- Task details
Repeat exactly, and only, the lines of the entries below from the one with "ML-r2SCAN gives orthorhombic" through the one with "ML-HSE06 + spin-orbit", both ends included.
────────────────────────────────────────
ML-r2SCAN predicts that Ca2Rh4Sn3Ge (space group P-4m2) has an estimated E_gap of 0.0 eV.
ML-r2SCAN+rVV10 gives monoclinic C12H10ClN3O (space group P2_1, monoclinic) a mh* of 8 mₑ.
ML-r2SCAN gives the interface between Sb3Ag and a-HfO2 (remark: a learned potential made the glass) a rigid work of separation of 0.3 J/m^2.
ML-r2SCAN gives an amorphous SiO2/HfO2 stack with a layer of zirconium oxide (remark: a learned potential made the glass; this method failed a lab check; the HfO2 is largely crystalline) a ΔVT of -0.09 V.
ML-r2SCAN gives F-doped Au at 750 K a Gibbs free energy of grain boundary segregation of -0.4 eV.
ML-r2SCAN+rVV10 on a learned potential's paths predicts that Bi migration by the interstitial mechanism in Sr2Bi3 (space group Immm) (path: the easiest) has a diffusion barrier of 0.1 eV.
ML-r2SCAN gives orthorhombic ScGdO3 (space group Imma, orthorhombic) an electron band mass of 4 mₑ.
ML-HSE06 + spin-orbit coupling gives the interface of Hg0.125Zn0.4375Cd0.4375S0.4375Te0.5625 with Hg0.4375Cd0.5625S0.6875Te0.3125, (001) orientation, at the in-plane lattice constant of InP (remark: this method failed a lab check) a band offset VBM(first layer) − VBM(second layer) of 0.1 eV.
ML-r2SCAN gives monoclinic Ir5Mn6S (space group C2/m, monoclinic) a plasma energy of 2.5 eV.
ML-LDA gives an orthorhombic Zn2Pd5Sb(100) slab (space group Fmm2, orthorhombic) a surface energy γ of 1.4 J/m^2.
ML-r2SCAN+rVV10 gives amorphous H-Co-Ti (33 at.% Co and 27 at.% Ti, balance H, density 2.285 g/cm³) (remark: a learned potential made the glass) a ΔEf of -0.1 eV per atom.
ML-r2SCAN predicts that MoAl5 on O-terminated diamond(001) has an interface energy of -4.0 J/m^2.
────────────────────────────────────────
- Solution to this problem
ML-r2SCAN gives orthorhombic ScGdO3 (space group Imma, orthorhombic) an electron band mass of 4 mₑ.
ML-HSE06 + spin-orbit coupling gives the interface of Hg0.125Zn0.4375Cd0.4375S0.4375Te0.5625 with Hg0.4375Cd0.5625S0.6875Te0.3125, (001) orientation, at the in-plane lattice constant of InP (remark: this method failed a lab check) a band offset VBM(first layer) − VBM(second layer) of 0.1 eV.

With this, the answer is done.